▸ **ASSIGNMENT**:
Which lines of the records below contain the string "amorphous"? Report each of them.

▸ **RECORDS FOR PROCESSING**:
Relaxed structures from a DFT study of these cases:
- an O vacancy with added F near the interface of amorphous HfO2 on amorphous InGaZnO4
- an O vacancy near the interface of amorphous HfO2 on amorphous InGaZnO4

They can include metastable forms and reference structures, such as a clean host or a free molecule. Learned potentials proposed many of the starting structures, and made any amorphous part.

A periodic cell (Ga20Hf40In20O159Zn20, charge +1, net moment 1 μB), relaxed in r2SCAN:
259
Lattice="11 0 0 0 11 0 0 0 26.3517" pbc="T T T"
O 7.87 1.06 0.039
O 6.04 8.404 0.124
In 1.704 9.314 0.259
O 5.16 0.084 0.464
O 4.338 5.711 0.458
Ga 0.824 4.341 0.723
O 3.425 8.271 0.685
In 9.523 2.155 0.919
O 10.325 5.591 0.86
Zn 5.212 2.026 1.01
O 0.201 7.959 1.125
O 7.614 9.808 1.528
Zn 6.965 7.517 1.626
O 7.16 5.447 1.717
In 4.834 9.581 1.844
In 1.859 1.05 1.927
In 9.678 9.584 1.89
O 0.725 10.3 1.86
O 0.711 2.84 1.976
O 1.805 5.37 1.993
Zn 7.252 0.617 2.081
O 3.634 2.164 2.2
In 3.622 6.61 2.245
O 6.626 2.446 2.313
Ga 8.977 5.536 2.253
O 8.783 7.492 2.304
Ga 0.648 6.793 2.494
O 9.255 0.856 2.654
O 9.218 3.682 2.655
O 5.346 7.768 2.805
O 3.187 10.452 2.838
Zn 2.953 3.783 2.925
Zn 6.194 4.22 2.972
O 1.977 7.847 3.152
O 5.84 10.888 3.421
O 4.483 4.917 3.474
O 10.443 5.956 3.642
Ga 1.598 9.637 3.611
Zn 4.206 0.94 3.721
Zn 8.144 2.464 3.843
In 0.107 3.878 3.791
O 10.341 9.331 3.957
O 1.228 0.634 4.104
O 7.667 6.061 4.544
In 9.127 7.649 4.548
In 10.197 0.426 4.638
O 1.996 4.032 4.604
In 5.79 7.252 4.784
O 6.742 3.382 4.916
Ga 6.85 10.451 4.877
O 3.663 6.865 4.993
O 7.304 8.72 4.992
O 8.168 0.777 5.226
O 10.252 2.667 5.212
O 3.731 1.764 5.386
O 2.066 9.468 5.473
In 3.646 4.854 5.576
Ga 7.275 4.854 5.889
Zn 5.435 2.215 6.001
In 2.026 0.67 6.119
Ga 3.006 8.055 6.184
O 5.65 5.651 6.332
O 5.991 0.156 6.361
O 9.974 7.577 6.484
O 0 10.836 6.544
O 4.778 8.529 6.71
Zn 0.4 8.896 6.788
Ga 10.695 3.121 6.949
Ga 7.779 1.084 7.127
O 8.399 4.933 7.345
O 0.149 4.837 7.411
O 6.511 2.421 7.549
O 1.848 7.535 7.506
Ga 4.905 10.192 7.486
O 3.289 4.559 7.618
Ga 9.806 6.139 7.574
O 1.048 1.99 7.667
Zn 5.641 7.044 7.714
O 3.18 10.804 7.749
O 9.267 2.233 7.762
O 8.549 10.614 7.953
Zn 1.773 5.696 8.154
In 10.396 0.509 8.524
O 7.302 7.369 8.631
In 7.791 3.543 8.925
O 0.642 9.676 8.904
Zn 2.156 2.377 9.141
O 5.771 10.416 9.07
Ga 4.314 4.606 9.214
In 7.648 9.3 9.224
O 4.583 6.584 9.258
O 10.348 6.678 9.327
Ga 2.437 10.092 9.301
Zn 5.569 1.462 9.424
O 4.029 2.709 9.558
O 7.434 1.666 9.772
O 6.142 4.585 9.765
Ga 10.984 8.335 10.011
O 3.691 9.007 10.086
O 2.571 5.486 10.183
O 2.199 0.549 10.382
O 9.215 3.981 10.408
In 6.451 6.603 10.459
O 9.362 9.023 10.537
O 10.139 1.075 10.575
Ga 3.289 7.221 10.558
Ga 9.699 5.709 10.792
O 1.529 2.987 10.922
O 1.457 7.939 11.066
O 6.632 8.791 11.096
Ga 5.071 9.894 11.089
O 5.253 0.724 11.333
In 8.07 1.01 11.498
Zn 0.703 0.304 11.593
In 3.545 1.87 11.602
O 8.202 6.337 11.637
In 10.558 2.98 11.675
Ga 2.005 4.61 11.78
O 0.117 5.175 11.852
O 4.761 6.747 11.953
As -11.509 -4.185 -0.348
As -11.516 0.065 -0.347
Cu -7.184 2.127 0.045
Cu -13.731 8.166 0.031
Cu -13.793 -4.136 0.083
Cu -13.788 0.066 0.145
Cu -13.59 4.084 0.233
Cu -6.743 -1.926 0.3
Ga -9.472 3.137 0.895
Te -6.508 4.272 1.153
Te -7.546 -4.053 1.359
Te -14.407 -2.057 1.37
Te -14.458 6.168 1.408
Te -7.547 0.099 1.522
Te -14.485 2.074 1.485
Ga -10.165 -4.094 1.646
Ga -3.222 -2.021 1.591
Ga -3.256 2.119 1.55
Ga -10.209 0.054 1.719
Te -9.003 5.381 2.135
Te -10.772 -6.224 3.064
Te -3.825 -4.082 3.216
Te -3.692 0.082 3.195
Te -10.785 2.142 3.219
Te -10.699 -2.054 3.268
Te -3.533 4.159 3.301
Ga -6.463 -4.146 3.746
Ga -13.336 -2.172 3.784
Ga -6.264 0.149 3.792
Ga -6.224 4.193 3.775
Ga -13.345 1.99 3.877
As -6.878 -1.952 4.846
As -6.996 2.178 4.938
As -13.973 -0.122 4.979
Cu -9.16 -1.72 5.276
Cu -9.301 2.255 5.29
Te -3.212 -6.269 6.489
Te -9.978 0.231 6.625
Ga -5.677 -2.066 6.939
Ga -12.604 -0.222 6.974
Ga -5.756 2.133 6.999
Te -6.307 -0.01 8.511

One interstitial As atom (As9Cu8Ga16Te16, charge +1), loosely relaxed in r2SCAN+rVV10:
49
Lattice="-2.5392 -8.2678 5.3431 -2.5392 8.2678 5.3431 -11.3223 0 -5.2941" pbc="T T T"
Cu -11.115 -0.014 -5.112
Te -8.213 -2.057 -2.207
Te -8.185 2.117 -2.137
Ga -10.83 -2.043 -1.553
Ga -3.821 0.046 -1.61
Ga -10.825 2.119 -1.641
As -11.472 0.066 -0.464
As -11.466 4.165 -0.462
As -11.445 -4.103 -0.389
As -4.53 -1.97 -0.435
As -4.533 2.064 -0.447
Cu -6.829 -2.129 -0.095
Cu -6.826 2.121 0.031
Cu -13.749 4.167 0.042
Cu -13.723 -4.071 0.107
Cu -13.754 0.046 0.05
Te -7.551 -0.054 1.126
Te -7.538 4.315 1.115
Te -14.47 -6.156 1.333
Te -7.485 -4.14 1.294
Te -14.465 2.111 1.346
Te -14.46 -2.003 1.357
Te -14.448 6.185 1.41
Ga -10.149 0.046 1.534
Ga -10.122 4.192 1.527
Ga -10.099 -4.123 1.598
Ga -3.189 -2.004 1.573
Ga -3.216 2.115 1.562
Te -10.724 -2.002 3.102
Te -10.772 2.114 3.139
Te -3.793 0.064 3.175
Te -3.775 4.181 3.157
Te -3.781 -4.006 3.257
Ga -6.43 -0.225 3.499
Ga -6.393 4.432 3.543
Ga -6.421 -4.191 3.706
Ga -13.348 -2.029 3.736
As -7.466 2.268 3.723
Ga -13.396 2.114 3.754
As -7.049 -2.144 4.861
As -13.959 0.031 4.928
Cu -9.341 -1.893 5.21
Cu -9.327 2.044 5.286
As -7.161 1.094 5.747
Te -10.1 0.027 6.692
Ga -5.743 -1.995 6.921
Ga -12.716 0.059 6.975
Ga -5.663 2.131 7.275
Te -6.242 -0.073 8.744

N 4.139 7.616 11.352
Ti 1.523 -0.923 12.518
Ti 2.896 1.675 12.527
Ti 5.852 1.657 12.513
Ti 2.644 11.923 12.533
Ti -0.061 1.677 12.553
Ti 1.316 4.232 12.589
Ti 4.262 4.243 12.575
Ti -0.202 6.77 12.615
Ti 2.723 6.78 12.613
Ti 5.652 6.787 12.606
Ti -1.702 9.338 12.562
Ti 1.228 9.338 12.591
Ti 4.151 9.339 12.604
N 0.066 -1.794 13.73
N 1.456 0.783 13.718
N 4.4 0.784 13.717
N 5.779 3.357 13.732
N -0.121 3.363 13.784
N 2.826 3.359 13.758
N 1.273 5.93 13.813
N 4.209 5.933 13.804
N -0.234 8.483 13.796
N 2.69 8.485 13.813
N 5.617 8.495 13.817
N 1.181 11.062 13.752
N 4.111 11.056 13.774
Ti 0.007 -0.078 14.975
Ti 2.95 -0.087 14.981
Ti 5.879 -0.091 14.998
Ti 1.381 2.479 14.983
Ti 4.337 2.494 14.98
Ti 2.764 5.051 15.032
Ti 5.711 5.052 15.005
Ti -0.283 10.198 15.022
Ti 2.654 10.196 15.05
Ti -0.172 5.05 15.068
Ti 1.238 7.628 15.098
Ti 4.165 7.63 15.09
Ti 5.589 10.203 15.072
N 1.484 -0.925 16.183
N 4.42 -0.925 16.213
N -0.066 1.631 16.208
N 2.881 1.639 16.181
N 5.822 1.646 16.174
N 4.268 4.202 16.238
N -1.74 9.358 16.248
N 1.318 4.205 16.283
N -0.21 6.77 16.339
N 2.721 6.771 16.342
N 5.66 6.769 16.307
N 1.204 9.348 16.3
N 4.124 9.342 16.336

A slab (CMo83N52Ti39), relaxed in r2SCAN with the first 40 atoms held:
175
Lattice="7.2762 2.5725 0 -1.819 12.8626 0 0 0 32.88" pbc="T T F"
Ti 1.447 0.794 12.41
Ti 2.827 3.326 12.444
Ti 5.783 3.336 12.438
Ti 1.125 11.125 12.406
Ti 4.052 11.103 12.439
Ti 2.544 13.684 12.387
Ti 5.472 13.695 12.376
Ti -0.108 3.313 12.483
Ti 4.223 5.902 12.506
Ti -0.28 8.522 12.495
Ti 5.615 8.504 12.55
Ti 1.272 5.947 12.568
Ti 2.655 8.497 12.605
N 1.364 2.379 13.618
N 4.292 2.438 13.577
N 1.12 12.862 13.637
N 5.439 15.36 13.578
N 2.763 4.922 13.72
N 5.657 4.893 13.733
N -0.326 10.363 13.742
N 4.077 12.933 13.737
N -0.099 4.889 13.768
N 4.308 7.502 13.803
N 2.532 10.395 13.789
N 5.403 10.395 13.829
N 1.118 7.726 13.937
Mo 1.327 3.854 15.044
Mo 4.039 3.883 15.068
Mo 5.771 6.43 15.09
Mo 2.882 6.502 15.072
Mo 1.113 11.383 15.127
Mo 5.624 13.909 15.115
Mo 2.06 1.147 15.241
Mo 6.667 3.719 15.226
Mo -0.511 8.806 15.199
Mo 3.935 11.397 15.161
Mo 2.918 13.994 15.183
Mo 0.17 6.25 15.302
Mo 4.79 8.903 15.285
Mo 2.164 9.014 15.379
N 1.363 2.516 6.519
N 4.303 2.508 6.507
N 5.699 5.094 6.538
N -0.303 10.194 6.532
N 1.09 12.778 6.503
N 4.032 12.771 6.515
N 5.425 15.36 6.5
N -0.176 5.085 6.577
N 2.76 5.092 6.558
N 1.231 7.635 6.587
N 4.164 7.645 6.587
N 2.636 10.193 6.555
N 5.572 10.198 6.574
Ti -0.104 1.63 7.283
Ti 2.834 1.625 7.273
Ti 1.299 4.21 7.331
Ti 4.235 4.208 7.303
Ti 1.163 9.346 7.35
Ti -0.384 11.911 7.28
Ti 2.557 11.912 7.297
Ti 5.498 11.915 7.321
Ti 3.953 14.485 7.274
Ti -0.235 6.782 7.384
Ti 2.702 6.784 7.379
Ti 5.639 6.787 7.359
Ti 4.104 9.349 7.372
N 1.432 0.797 8.807
N 2.82 3.378 8.849
N 5.766 3.375 8.822
N 1.159 11.055 8.845
N 2.554 13.647 8.806
N 5.497 13.635 8.82
N -0.117 3.372 8.877
N 1.287 5.933 8.917
N 4.218 5.938 8.901
N -0.246 8.485 8.899
N 2.691 8.492 8.92
N 5.625 8.498 8.921
N 4.093 11.053 8.873
Ti 1.372 2.463 9.945
Ti 5.439 15.339 9.95
Ti 4.321 2.474 9.951
Ti 5.705 5.048 9.968
Ti 2.761 5.055 10.002
Ti -0.303 10.201 9.984
Ti 2.642 10.195 10.017
Ti 5.591 10.205 10.05
Ti 1.106 12.768 9.954
Ti 4.034 12.773 9.964
Ti -0.167 5.066 10.06
Ti 1.248 7.634 10.095
Ti 4.177 7.643 10.088
N -0.066 1.634 11.197
N 2.874 1.64 11.173
N 4.272 4.203 11.226
N -0.345 11.934 11.176
N 2.589 11.936 11.207
N 5.526 11.935 11.243
N 3.993 14.505 11.169
N 1.328 4.204 11.272
N -0.211 6.778 11.333
N 2.729 6.773 11.337
N 5.67 6.769 11.3
N 1.194 9.359 11.295
N 4.12 9.353 11.33
Mo 2.982 2.507 17.342
Mo 5.73 2.488 17.34
Mo 0.26 2.51 17.375
Mo 2.1 5.073 17.383
Mo 4.808 5.09 17.383
Mo -0.624 12.754 17.375
Mo 2.092 12.762 17.406
Mo 4.813 12.759 17.42
Mo -0.644 5.045 17.471
Mo 1.176 7.625 17.497
Mo 3.909 7.617 17.48
Mo 0.253 10.207 17.454
Mo 2.998 10.229 17.518
Mo 5.719 10.213 17.485
Mo 2.084 1.203 19.625
Mo 1.205 3.762 19.647
Mo 3.921 3.771 19.619
Mo 6.645 3.774 19.617
Mo -1.582 11.501 19.65
Mo 2.976 14.067 19.647
Mo 0.274 6.335 19.68
Mo 3.006 6.336 19.663
Mo 5.74 6.334 19.652
Mo -0.664 8.922 19.686
Mo 2.078 8.917 19.691
Mo 4.818 8.912 19.695
Mo 1.141 11.498 19.661
Mo 3.883 11.498 19.671
Mo 0.283 2.492 21.858
Mo 2.998 2.478 21.9
Mo 5.718 2.49 21.871
Mo 2.105 5.048 21.884
Mo 4.823 5.049 21.863
Mo -0.631 5.055 21.879
Mo 1.175 7.625 21.885
Mo 3.91 7.626 21.887
Mo 0.244 10.203 21.876
Mo 2.986 10.211 21.884
Mo 5.712 10.209 21.9
Mo -0.653 12.785 21.881
Mo 2.075 12.792 21.872
Mo 4.799 12.795 21.907
Mo 2.095 1.206 24.141
Mo 1.198 3.774 24.131
Mo 3.942 3.776 24.133
Mo 6.673 3.788 24.062
Mo 0.27 6.342 24.127
Mo 2.997 6.347 24.123
Mo 5.743 6.348 24.119
Mo -0.668 8.913 24.135
Mo 2.069 8.91 24.125
Mo 4.816 8.909 24.128
Mo -1.57 11.489 24.148
Mo 1.126 11.48 24.072
Mo 3.86 11.489 24.139
Mo 2.993 14.065 24.14
Mo 3.129 2.539 26.201
Mo 4.864 5.093 26.224
Mo 2.945 10.171 26.228
Mo 4.676 12.723 26.204
Mo 0.318 2.597 26.265
Mo 6.119 2.725 26.26
Mo -0.612 5.06 26.27
Mo 2.114 5.099 26.254
Mo 1.154 7.626 26.267
Mo 3.909 7.628 26.254
Mo 0.213 10.096 26.265
Mo 5.697 10.163 26.253
Mo 1.69 12.537 26.267
C 2.994 14.064 26.506

A slab (Mo83N52Ti39), relaxed in r2SCAN with the first 40 atoms held:
174
Lattice="7.2762 2.5725 0 -1.819 12.8626 0 0 0 32.88" pbc="T T F"
Ti 1.447 0.794 12.41
Ti 2.827 3.326 12.444
Ti 5.783 3.336 12.438
Ti 1.125 11.125 12.406
Ti 4.052 11.103 12.439
Ti 2.544 13.684 12.387
Ti 5.472 13.695 12.376
Ti -0.108 3.313 12.483
Ti 4.223 5.902 12.506
Ti -0.28 8.522 12.495
Ti 5.615 8.504 12.55
Ti 1.272 5.947 12.568
Ti 2.655 8.497 12.605
N 1.364 2.379 13.618
N 4.292 2.438 13.577
N 1.12 12.862 13.637
N 5.439 15.36 13.578
N 2.763 4.922 13.72
N 5.657 4.893 13.733
N -0.326 10.363 13.742
N 4.077 12.933 13.737
N -0.099 4.889 13.768
N 4.308 7.502 13.803
N 2.532 10.395 13.789
N 5.403 10.395 13.829
N 1.118 7.726 13.937
Mo 1.327 3.854 15.044
Mo 4.039 3.883 15.068
Mo 5.771 6.43 15.09
Mo 2.882 6.502 15.072
Mo 1.113 11.383 15.127
Mo 5.624 13.909 15.115
Mo 2.06 1.147 15.241
Mo 6.667 3.719 15.226
Mo -0.511 8.806 15.199
Mo 3.935 11.397 15.161
Mo 2.918 13.994 15.183
Mo 0.17 6.25 15.302
Mo 4.79 8.903 15.285
Mo 2.164 9.014 15.379
N 1.363 2.516 6.519
N 4.303 2.508 6.506
N 5.698 5.094 6.538
N -0.303 10.194 6.533
N 1.09 12.778 6.503
N 4.032 12.771 6.515
N 5.425 15.36 6.5
N -0.176 5.085 6.577
N 2.76 5.092 6.558
N 1.23 7.635 6.588
N 4.164 7.645 6.587
N 2.636 10.193 6.555
N 5.572 10.198 6.574
Ti -0.105 1.63 7.282
Ti 2.834 1.625 7.273
Ti 1.299 4.21 7.331
Ti 4.235 4.208 7.304
Ti -0.384 11.911 7.28
Ti 2.557 11.912 7.297
Ti 5.498 11.915 7.321
Ti 3.952 14.485 7.273
Ti -0.235 6.782 7.385
Ti 2.702 6.784 7.379
Ti 5.639 6.787 7.36
Ti 1.163 9.346 7.35
Ti 4.104 9.349 7.372
N 1.431 0.797 8.807
N 2.82 3.378 8.849
N 5.766 3.375 8.823
N 1.159 11.055 8.845
N 2.554 13.647 8.806
N 5.497 13.635 8.82
N -0.118 3.372 8.877
N 1.287 5.933 8.917
N 4.218 5.938 8.902
N -0.246 8.485 8.899
N 2.691 8.492 8.92
N 5.624 8.498 8.921
N 4.093 11.053 8.874
Ti 1.372 2.464 9.945
Ti 5.439 15.339 9.95
Ti 4.321 2.474 9.95
Ti 5.705 5.049 9.968
Ti 2.761 5.056 10.002
Ti -0.304 10.201 9.984
Ti 2.642 10.195 10.018
Ti 1.105 12.768 9.954
Ti 4.034 12.772 9.964
Ti -0.167 5.067 10.06
Ti 1.248 7.634 10.096
Ti 4.177 7.643 10.088
Ti 5.591 10.205 10.05
N -0.066 1.634 11.197
N 2.874 1.64 11.173
N 4.272 4.203 11.226
N -0.345 11.934 11.176
N 2.589 11.936 11.207
N 5.525 11.936 11.243
N 3.993 14.505 11.169
N 1.328 4.204 11.272
N -0.211 6.778 11.333
N 2.729 6.773 11.338
N 5.67 6.769 11.3
N 1.194 9.359 11.295
N 4.12 9.353 11.33
Mo 2.983 2.509 17.342
Mo 5.729 2.489 17.339
Mo 0.261 2.512 17.373
Mo 2.1 5.075 17.384
Mo 4.808 5.092 17.385
Mo -0.623 12.756 17.379
Mo 2.092 12.763 17.405
Mo 4.814 12.76 17.42
Mo -0.645 5.047 17.472
Mo 1.177 7.626 17.498
Mo 3.91 7.618 17.481
Mo 0.252 10.208 17.452
Mo 2.999 10.23 17.519
Mo 5.721 10.213 17.486
Mo 2.081 1.207 19.625
Mo 1.202 3.766 19.644
Mo 3.922 3.774 19.616
Mo 6.642 3.774 19.62
Mo -1.578 11.502 19.649
Mo 2.977 14.07 19.643
Mo 0.276 6.338 19.68
Mo 3.006 6.339 19.665
Mo 5.741 6.334 19.654
Mo -0.659 8.925 19.683
Mo 2.079 8.922 19.693
Mo 4.818 8.915 19.697
Mo 1.145 11.505 19.663
Mo 3.885 11.5 19.667
Mo 0.272 2.485 21.872
Mo 2.989 2.483 21.887
Mo 5.718 2.497 21.876
Mo -0.632 5.054 21.885
Mo 2.098 5.052 21.88
Mo 4.822 5.051 21.87
Mo 1.177 7.634 21.891
Mo 3.911 7.629 21.884
Mo 0.258 10.218 21.889
Mo 2.989 10.219 21.891
Mo 5.722 10.212 21.894
Mo -0.652 12.789 21.886
Mo 2.079 12.793 21.876
Mo 4.812 12.799 21.894
Mo 2.086 1.201 24.125
Mo 1.177 3.772 24.129
Mo 3.907 3.771 24.116
Mo 6.657 3.761 24.124
Mo 0.271 6.347 24.13
Mo 5.727 6.342 24.112
Mo 2.995 6.351 24.127
Mo -0.643 8.926 24.134
Mo 2.088 8.925 24.117
Mo 4.823 8.916 24.132
Mo -1.557 11.505 24.131
Mo 1.144 11.516 24.133
Mo 3.899 11.502 24.121
Mo 2.994 14.071 24.118
Mo 0.255 2.549 26.221
Mo 3.059 2.525 26.206
Mo 5.692 2.497 26.211
Mo 2.115 5.077 26.246
Mo 4.854 5.074 26.237
Mo 3.91 7.635 26.242
Mo 0.281 10.155 26.222
Mo 2.958 10.203 26.24
Mo 5.7 10.197 26.244
Mo 4.747 12.75 26.208
Mo 2.117 12.775 26.216
Mo -0.606 5.041 26.255
Mo 1.151 7.657 26.252

A slab (CMo83N52Ti39), relaxed in r2SCAN with the first 40 atoms held:
175
Lattice="7.2762 2.5725 0 -1.819 12.8626 0 0 0 32.88" pbc="T T F"
Ti 1.447 0.794 12.41
Ti 2.827 3.326 12.444
Ti 5.783 3.336 12.438
Ti 1.125 11.125 12.406
Ti 4.052 11.103 12.439
Ti 2.544 13.684 12.387
Ti 5.472 13.695 12.376
Ti -0.108 3.313 12.483
Ti 4.223 5.902 12.506
Ti -0.28 8.522 12.495
Ti 5.615 8.504 12.55
Ti 1.272 5.947 12.568
Ti 2.655 8.497 12.605
N 1.364 2.379 13.618
N 4.292 2.438 13.577
N 1.12 12.862 13.637
N 5.439 15.36 13.578
N 2.763 4.922 13.72
N 5.657 4.893 13.733
N -0.326 10.363 13.742
N 4.077 12.933 13.737
N -0.099 4.889 13.768
N 4.308 7.502 13.803
N 2.532 10.395 13.789
N 5.403 10.395 13.829
N 1.118 7.726 13.937
Mo 1.327 3.854 15.044
Mo 4.039 3.883 15.068
Mo 5.771 6.43 15.09
Mo 2.882 6.502 15.072
Mo 1.113 11.383 15.127
Mo 5.624 13.909 15.115
Mo 2.06 1.147 15.241
Mo 6.667 3.719 15.226
Mo -0.511 8.806 15.199
Mo 3.935 11.397 15.161
Mo 2.918 13.994 15.183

▸ **EXERCISE RESULT**:
- an O vacancy with added F near the interface of amorphous HfO2 on amorphous InGaZnO4
- an O vacancy near the interface of amorphous HfO2 on amorphous InGaZnO4
They can include metastable forms and reference structures, such as a clean host or a free molecule. Learned potentials proposed many of the starting structures, and made any amorphous part.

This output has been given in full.